▶ [INSTRUCTIONS FOR THE TASK]
Write out again, exactly, the lines below starting at the one with "separation 1.09 J/m²" and ending at the one with "separation 3.43 J/m²".

[Data records]
Estimated by a model fitted to DFT

polar orthorhombic HfO2, P_Hf-Li_i pair
functional: ML-estimated HSE06
remark: shallow levels aren't counted
transition level above valence band (+2/0): 4.04 eV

Estimated by a model fitted to DFT

* I4/mmm Ca4Bi2O(001) on Pnnm RuSb2(101): ML-predicted r2SCAN+rVV10 work of separation 1.24 J/m²
* Ta2C (01-11) on ScNiSb (110): ML-predicted r2SCAN+rVV10 (remark: this method failed a lab check: work of separation) work of separation 2.56 J/m²
* R-3m PtCoO2(01-12) on Pmn21 WTe2(001): ML-predicted r2SCAN+rVV10 work of separation 0.7 J/m²
* Cu (100) on SiO2 (110) (I-42d): ML-predicted r2SCAN+rVV10 (remark: this method failed a lab check: work of separation) work of separation 1.47 J/m²
* Ti3InN (100) on Ti4O5 (001): ML-predicted r2SCAN+rVV10 work of separation 3.01 J/m²
* Fm-3m Ni(100) on I-42d CdSnAs2(110): ML-predicted r2SCAN+rVV10 (remark: this method failed a lab check: work of separation) work of separation 2.46 J/m²
* LaMg (100) on Cd (10-11): ML-predicted r2SCAN+rVV10 work of separation 1.98 J/m²
* TlF (100) on cubic BN (110): ML-predicted r2SCAN+rVV10 work of separation 0.39 J/m²
* TiSi2 (010) (Cmcm) on V3Sn (111): ML-predicted r2SCAN+rVV10 work of separation 3.94 J/m²
* Pnma SrNbO3(010) on P-421c Pd4S(001): ML-predicted r2SCAN+rVV10 work of separation 2.43 J/m²
* TiO2 (110) (brookite structure)/Bi (0001) interface: ML-predicted r2SCAN+rVV10 (remark: this method failed a lab check: a work of adhesion's change between two substrates) work of separation 0.37 J/m²
* ZrS3 (001) on TcP3 (100): ML-predicted r2SCAN+rVV10 work of separation 0.28 J/m²
* Co2Al9 (001) on CuMnAs (100): ML-predicted r2SCAN+rVV10 work of separation 2.4 J/m²
* TiGa3 (112) on LaTe (100): ML-predicted r2SCAN+rVV10 work of separation 1.34 J/m²
* Sr-terminated SrMoO3 (001) (cubic perovskite type)/Pd (001) interface: ML-predicted r2SCAN+rVV10 (remark: this method has passed no lab check, and failed one on pairs that react) work of separation 1.72 J/m²
* Cu3Au(111) on TiB(101) (FeB structure): ML-predicted r2SCAN+rVV10 (remark: this method has passed no lab check, and failed one on pairs that react) work of separation 3.01 J/m²
* SiGe (110) on La2O2Se (01-11): ML-predicted r2SCAN+rVV10 work of separation 1.09 J/m²
* TaP (103) on NiSi2 (111): ML-predicted r2SCAN+rVV10 work of separation 1.85 J/m²
* hexagonal NbN (10-10) on K3AuO (110): ML-predicted r2SCAN+rVV10 (remark: this method failed a lab check: work of separation) work of separation 0.67 J/m²
* LaPb3 (111) on LaSn3 (111): ML-predicted r2SCAN+rVV10 work of separation 1.42 J/m²
* NbAs (001) on Bi2GeO5 (100): ML-predicted r2SCAN+rVV10 (remark: this method failed a lab check: work of separation) work of separation 3.43 J/m²
* MgTiO3 (0001) (ilmenite type)/Ca (111) interface: ML-predicted r2SCAN+rVV10 (remark: this method failed a lab check: a work of adhesion's change between two substrates) work of separation 1.83 J/m²
* TiN(001) on PbWO4(101) (scheelite structure): ML-predicted r2SCAN+rVV10 (remark: this method failed a lab check: a work of adhesion's change between two substrates) work of separation 0.96 J/m²
* Pnma ZrPtGe(001) on Cmcm AgCuS(001): ML-predicted r2SCAN+rVV10 (remark: this method failed a lab check: work of separation) work of separation 2.62 J/m²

Estimated by a model fitted to DFT

At the ML-predicted r2SCAN+rVV10 level, P4/nmm ZrSiSe(001) on I-42d AgInTe2(110) (remark: this method failed a lab check: work of separation) shows a work of separation W_sep of 0.21 J/m2. At the ML-predicted r2SCAN+rVV10 level, a P63/mmc C(0001)/Fm-3m YH2(110) stack shows a work of separation W_sep of 1 J/m2. At the ML-predicted r2SCAN+rVV10 level, a R-3m PtCoO2(0001)/P42/mnm ZnF2(100) stack (remark: this method failed a lab check: work of separation) shows a work of separation W_sep of 1.85 J/m2. According to ML-predicted r2SCAN+rVV10, a Pnma TiSi(001)/I41/amd TbVO4(100) stack (remark: this method failed a lab check: work of separation) has a work of separation W_sep of 1.58 J/m2. At the ML-predicted r2SCAN+rVV10 level, a F-43m GaSb(110)/R-3m RbNdSe2(10-14) stack shows a work of separation W_sep of 0.39 J/m2. At the ML-predicted r2SCAN+rVV10 level, an Immm LiC(011)/I-42d AgAlSe2(101) stack shows a work of separation W_sep of 0.56 J/m2. According to ML-predicted r2SCAN+rVV10, a Pm-3m YPd3(110)/P63/mmc Ru(0001) stack has a work of separation W_sep of 3.56 J/m2. At the ML-predicted r2SCAN+rVV10 level, Pm-3m NbIr3(100) on P-3m1 La2O2Se(01-11) (remark: this method failed a lab check: work of separation) shows a work of separation W_sep of 2.17 J/m2.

Rough figures, taken from calculations and perturbed at random

Si (silicon), Se_Si–Te_Si pair by approximate HSE06 -> E_bind (positive if bound) for n-type limit, E_F = E_c 1.73 eV
AlN (aluminum nitride), Hf_Al–Li_Al pair by approximate HSE06 -> charge-state transition level (1-/0) under the CBM 3.87 eV
3C-silicon carbide, O_C–P_Si pair by approximate HSE06 -> E_bind (positive if bound) for O_C[0] + P_Si[1+] -> (O_C–P_Si)[1+] 1.64 eV
monoclinic hafnium oxide [P2_1/c], N_O–Nb_Hf pair by approximate HSE06 (remark: the host may rearrange around N_O–Nb_Hf(+4)) -> charge-state transition level (4+/5+) referenced to the VBM 1.06 eV
beta-gallium oxide [C2/m], Li_Ga–V_O pair by approximate HSE06 -> charge-state transition level (0/1+) referenced to the VBM 0.47 eV
α-quartz germanium dioxide [P3_121], V_Ge–H_i pair by approximate HSE06 (remark: v_Ge–H_i can rearrange into a lower defect; v_Ge can rearrange into a lower defect) -> E_bind (positive if bound) for E_F = E_v + E_g/2 1.98 eV
HfZrO4 [Pc], Ti on Hf's site next to Y on Zr's site, an ordered alloy by approximate HSE06 -> charge-state transition level (2-/1-) under the CBM 1.11 eV
hexagonal boron nitride, Sn_i migration, charge state 0, unpaired electrons: 2 by approximate r2SCAN -> E_m in the (0 0 1) plane 0.13 eV
InP (indium phosphide), Be_In–P_In pair by approximate HSE06 -> charge-state transition level (0/1+) referenced to the VBM 1 eV
zinc-blende Si0.5Ge0.5, F_i–O_i pair, an ordered alloy by approximate HSE06 (remark: F_i can rearrange into a lower defect) -> E_bind (positive if bound) for E_F = E_v + E_g/2 0.55 eV
GaN (gallium nitride), point defect Ca_Ga by approximate HSE06 -> charge-state transition level (0/1+) referenced to the VBM 0.06 eV
GaAs [F-43m], K migration by the interstitial mechanism, zinc-blende, charge +1 by approximate HSE06 -> E_mig for 3D diffusion 1.14 eV
InGaZnO4 (IGZO) [P2/m], Mg_Zn–Si_Ga pair, an ordered alloy by approximate HSE06 -> E_bind (positive if bound) for neutral defects -0.24 eV
monoclinic ZrO2 [P21/c], interstitial O by approximate HSE06 -> charge-state transition level (2-/0) referenced to the VBM 2.85 eV
MgO (magnesium oxide), V_O-mediated S_O diffusion, charge state +2 by approximate r2SCAN -> E_mig for 3D diffusion 2.32 eV
diamond-cubic carbon, V_C-mediated Se_C diffusion, charge state 0 by approximate HSE06 (remark: r2SCAN's barrier changed by +0.40 eV from the smaller supercell to the larger, so it may not be converged in the cell's size; The program warned of excitonic_instability at the lowest form or on the highest hop, so an electronic state may not be the lowest; At the highest saddle the closed shell isn't the lowest electronic state) -> E_mig for 3D diffusion 8.85 eV
bixbyite In2O3 [Ia-3], C on O's site by approximate HSE06 (remark: C_O(+6) may not be converged; the host may rearrange around C_O(+4)) -> charge-state transition level (4+/6+) under the CBM 1.37 eV
zircon (ZrSiO4), La_Zr–P_Si pair by approximate HSE06 -> E_bind (positive if bound) for La_Zr[0] + P_Si[1+] -> (La_Zr–P_Si)[1+] 0.49 eV
Mo (molybdenum), H_i migration by approximate r2SCAN -> E_mig for 3D diffusion 0.14 eV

Surrogate-model predictions

formula & method & remark & work of separation [J/m2] \\
\hline
Im-3m W(110) on P41212 MgAs4(101) & ML-r²SCAN+rVV10 & this method failed a lab check: work of separation & 2.5 \\
body-centered cubic Mo(100) deposited on orthorhombic Ca2Si(100) & ML-r²SCAN+rVV10 & this method failed a lab check: work of separation & 2.5 \\
cubic TmAu(111) deposited on hexagonal Li3As(10-10) & ML-r²SCAN+rVV10 & this method failed a lab check: work of separation & 1.3 \\
I-4 Zr3Te(110) on P63/mmc Ti(10-11) & ML-r²SCAN+rVV10 & - & 3.8 \\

Calculated results with some random noise added

o-HfO₂ [Pca2₁], substitutional carbon on the oxygen site paired with substitutional fluorine on the oxygen site / approximate HSE06 hybrid DFT (remark: the host may rearrange around C_O–F_O(+5); C_O–F_O(+5) may not be converged) / (5+/4+) charge transition level above the VBM 1.9 eV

Machine-learning estimates, not calculations

With ML-predicted HSE06, we obtain for the Be_Hf-O_i complex in monoclinic HfO2 (remark: shallow levels aren't counted) a charge transition level (-2/-4) below the conduction band minimum of 2.62 eV.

Machine-learning estimates, not calculations

Crystal & Method & Remark & Interfacial work of separation [J/m^2] \\
\hline
RuO₂(110)/MgPSe₃(0001) junction & surrogate r2SCAN+rVV10 & this method failed a lab check: work of separation & 0.45 \\
Cu₂CdGeTe₄(001)/ScN(100) junction & surrogate r2SCAN+rVV10 & - & 0.92 \\
GaAs(110)/SrTiN₂(001) junction & surrogate r2SCAN+rVV10 & - & 0.71 \\
Sr₃GeO(100)/cubic SrZrO₃(110) junction & surrogate r2SCAN+rVV10 & - & 0.76 \\
CuZn(110)/NbB(010) stack & surrogate r2SCAN+rVV10 & this method has passed no lab check, and failed one on pairs that react & 3.43 \\
Pb(110)/Sr₄P₂O(101) junction & surrogate r2SCAN+rVV10 & this method failed a lab check: work of separation & 0.92 \\
Pbcn W2C(111) on Pbcn Mo2C(010) & surrogate r2SCAN+rVV10 & - & 5.22 \\
Rh(110)/Pt₃Si(110) junction & surrogate r2SCAN+rVV10 & - & 3.97 \\
NiS(022̄1)/CoAl(110) junction & surrogate r2SCAN+rVV10 & - & 2.48 \\
P63/mmc MnSb(10-10) on Pm-3m Ni3Si(100) & surrogate r2SCAN+rVV10 & - & 2.89 \\
TaB₂(101̄2)/CuCl(110) junction & surrogate r2SCAN+rVV10 & this method failed a lab check: work of separation & 2.03 \\
Pd₇Se₄(110)/RuAs₂(001) junction & surrogate r2SCAN+rVV10 & this method failed a lab check: work of separation & 2.42 \\
Sb₂Se₃(100)/SrTiN₂(001) junction & surrogate r2SCAN+rVV10 & - & 0.48 \\
ScSb(100)/HfN(100) junction & surrogate r2SCAN+rVV10 & - & 1.37 \\
Pm-3n Nb3Sn(111) on Fm-3m LuS(100) & surrogate r2SCAN+rVV10 & - & 2.17 \\
Sr(111) on TiAl-ended Ti3AlN(001) (antiperovskite structure) & surrogate r2SCAN+rVV10 & this method has passed no lab check, and failed one on pairs that react & 1.41 \\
Estimated by a model fitted to DFT

monoclinic HfO2, Ba on Hf's site next to interstitial N by ML-predicted HSE06 → energy released by the reaction Ba_Hf(-2) + N_i(-3) → Ba_Hf–N_i(-5) -0.73 eV
4H-SiC, Sc on Si's site next to interstitial H by estimated HSE06 → Fermi-level-dependent binding energy at the valence band's top 1.22 eV
wurtzite GaN, Mg on the Ga site next to a missing Ga atom by ML-predicted HSE06 → binding energy with pair and constituents neutral 1.15 eV
α-quartz SiO2, single F interstitial and the O monovacancy on neighbouring sites by ML-predicted HSE06 → binding energy (Fermi level at mid-gap) 1.92 eV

Machine-learning estimates, not calculations

Task: estimate the ML-predicted HSE result for the (O_Hf–La_Hf) defect complex in monoclinic HfO2.
Answer: E_bind for La_Hf^{-} + O_Hf^{+} → (La_Hf-O_Hf)^{0} (> 0 is attractive) 1.16 eV

Task: estimate the ML-estimated HSE result for the (Li_i–Te_N) defect complex in wurtzite GaN.
Answer: E_bind for neutral defects (> 0 is attractive) -0.18 eV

Estimated by a model fitted to DFT

## orthorhombic YSi (001)/tetragonal Nb₃Si (100) interface
ML-estimated r²SCAN+rVV10 results
work of separation: 2.9 J/m²

## orthorhombic LaRh (010)/palmierite-type Sr₃V₂O₈ (0001) interface
ML-estimated r²SCAN+rVV10 results
remark: this method failed a lab check: work of separation
work of separation: 0.99 J/m²

## P63/mmc Ti3AlC2(0001) on Fddd TiGe2(111)
ML-estimated r²SCAN+rVV10 results
work of separation: 3.67 J/m²

## D03 Fe₃Si (110)/B2 TbMg (110) interface
ML-estimated r²SCAN+rVV10 results
work of separation: 2.75 J/m²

Surrogate-model predictions

ML-estimated HSE06 run on zincblende SiGe (F-43m, No. 216), complex formed by the K interstitial and Ga substituting for Ge (K_{i}–Ga_{Ge}), alloy with ordered site occupancy finished: binding energy (positive if they attract) (Fermi level at mid-gap) = 0.49 eV
ML-predicted HSE06 run on hexagonal La2O3 (P-3m1), Al on La's site next to O on La's site finished: binding energy (positive if they attract) (Al_La(+1) + O_La(+2) → Al_La–O_La(+3)) = 0.73 eV
estimated HSE06 run on alpha-quartz silicon(IV) oxide (P3221, No. 154), complex formed by Ge substituting for Si and Fe substituting for Si (Ge_{Si}–Fe_{Si}) finished: binding energy (positive if they attract) (Fe_Si(+1) + Ge_Si(0) → Fe_Si–Ge_Si(+1)) = 0.03 eV
ML-estimated HSE06 run on 2H-WS2 (P63/mmc), C on S's site next to Na on W's site finished: binding energy (positive if they attract) (between neutral defects) = 1.62 eV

Surrogate-model predictions

{"formula": "m-HfO2", "case": "Mo–Li complex (Mo_Hf–Li_i)", "xc": "ML-HSE", "remark": "shallow levels aren't counted", "(0/-2) charge transition level above the VBM [eV]": 5.19}
{"formula": "4H-SiC", "sg": "P63mc", "case": "Mo–Se complex (Mo_Si–Se_Si)", "xc": "ML-HSE", "remark": "shallow levels aren't counted", "(+2/+1) charge transition level above the VBM [eV]": 1.64}
{"formula": "baddeleyite (ZrO2)", "case": "P–vacancy complex (P_O–Vac_O)", "xc": "ML-estimated HSE", "remark": "shallow levels aren't counted", "(+5/+3) charge transition level above the VBM [eV]": 2.11}
{"formula": "alpha-Al2O3", "sg": "R-3c", "case": "Sn–vacancy complex (Sn_Al–Vac_O)", "xc": "surrogate HSE", "remark": "shallow levels aren't counted", "(-1/-2) charge transition level above the VBM [eV]": 7.33}
{"formula": "wurtzite GaN", "sg": "P63mc", "case": "In on Ga's site next to interstitial Cl", "xc": "ML-HSE", "remark": "shallow levels aren't counted", "(+1/0) charge transition level above the VBM [eV]": 2.3}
Machine-learning estimates, not calculations

Compound & Functional & Remark & Work of interfacial separation [J/m^2] \\
\hline
Pnnm Pd$_2$B(010)/Immm CsS(101) junction & ML-predicted r²SCAN+rVV10 & this method failed a lab check: work of separation & 0.85 \\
Machine-learning estimates, not calculations

## SiGe, ordered as zinc blende (the real alloy is random), rhenium substituting for silicon next to an extra, interstitial fluorine atom
ML-estimated HSE06 results
equilibrium binding energy at mid-gap: 0.69 eV

## zinc-blende GaAs, Mg on Ga's site next to interstitial N
ML-HSE06 results
binding energy (positive if they attract) (Mg_Ga(-1) + N_i(0) → Mg_Ga–N_i(-1)): 0.37 eV

## beta-Ga2O3 [C2/m], P on O's site next to interstitial Cl
ML-estimated HSE06 results
complex binding energy, P_O(-1) + Cl_i(-1) → P_O–Cl_i(-2): 0.1 eV

## 3C-SiC, nearest-neighbour pair of Ge substituting for Si and Mg occupying one C site
ML-predicted HSE06 results
binding energy of the neutral pair: 0.32 eV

Machine-learning estimates, not calculations

Calculations on C2/c LaNbO4(010) on P63/mmc MoSe2(0001) with ML-predicted r²SCAN+rVV10 yield an interface separation energy of 0.33 J m⁻².
With ML-predicted r²SCAN+rVV10, we obtain for an actinium dihydride (111) (Fm-3m)/palladium ditelluride (0001) (P-3m1) junction an interface separation energy of 1.97 J m⁻².
With ML-predicted r²SCAN+rVV10, we obtain for Cmcm Sr3Sn2O7(100) on Fddd RuAl2(001) an interface separation energy of 0.9 J m⁻².
Calculations on RuAl(110) on Nb2O5(100) (B-type pentoxide structure) with ML-predicted r²SCAN+rVV10 (remark: this method failed a lab check: a work of adhesion's change between two substrates) yield a work of interfacial separation per unit area of 1.49 J m⁻².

▶ [FINAL ANSWER]
* SiGe (110) on La2O2Se (01-11): ML-predicted r2SCAN+rVV10 work of separation 1.09 J/m²
* TaP (103) on NiSi2 (111): ML-predicted r2SCAN+rVV10 work of separation 1.85 J/m²
* hexagonal NbN (10-10) on K3AuO (110): ML-predicted r2SCAN+rVV10 (remark: this method failed a lab check: work of separation) work of separation 0.67 J/m²
* LaPb3 (111) on LaSn3 (111): ML-predicted r2SCAN+rVV10 work of separation 1.42 J/m²
* NbAs (001) on Bi2GeO5 (100): ML-predicted r2SCAN+rVV10 (remark: this method failed a lab check: work of separation) work of separation 3.43 J/m²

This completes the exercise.